» **TO DO**:
Print every entry again, precisely as written.

### DATA RECORDS ###

ML estimates for possibly hypothetical materials (not simulated directly):

At the ML-DFT-r2SCAN level, LaFe10S2 (space group C2/m) shows a largest local moment of 2.92 μB.
According to ML-DFT-r2SCAN, ZnGaCo4Sn4 (space group P4/mmm) has a largest local moment of 0.96 μB.
According to ML-DFT-r2SCAN, Ba2Mn6CdGa3Ru3 (space group Cm) has a largest local moment of 3.9 μB.
At the ML-DFT-r2SCAN level, AuMnTe2 (space group P-3m1) shows a largest local moment of 4.3 μB.
According to ML-DFT-r2SCAN, CaLaCo2N2 (space group P-3) has a largest local moment of 1.47 μB.
At the ML-DFT-r2SCAN level, Fe2ZnGa4 (space group I4/mmm) shows a largest local moment of 2.24 μB.
At the ML-r2SCAN+U level, ZrMnO3 (space group Ibca) shows a largest local moment of 4.2 μB.
At the ML-DFT-r2SCAN level, Sc2V4O9 (space group C2/c) shows a largest local moment of 1.39 μB.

###

» **TASK RESPONSE**:
ML estimates for possibly hypothetical materials (not simulated directly):

At the ML-DFT-r2SCAN level, LaFe10S2 (space group C2/m) shows a largest local moment of 2.92 μB.
According to ML-DFT-r2SCAN, ZnGaCo4Sn4 (space group P4/mmm) has a largest local moment of 0.96 μB.
According to ML-DFT-r2SCAN, Ba2Mn6CdGa3Ru3 (space group Cm) has a largest local moment of 3.9 μB.
At the ML-DFT-r2SCAN level, AuMnTe2 (space group P-3m1) shows a largest local moment of 4.3 μB.
According to ML-DFT-r2SCAN, CaLaCo2N2 (space group P-3) has a largest local moment of 1.47 μB.
At the ML-DFT-r2SCAN level, Fe2ZnGa4 (space group I4/mmm) shows a largest local moment of 2.24 μB.
At the ML-r2SCAN+U level, ZrMnO3 (space group Ibca) shows a largest local moment of 4.2 μB.
At the ML-DFT-r2SCAN level, Sc2V4O9 (space group C2/c) shows a largest local moment of 1.39 μB.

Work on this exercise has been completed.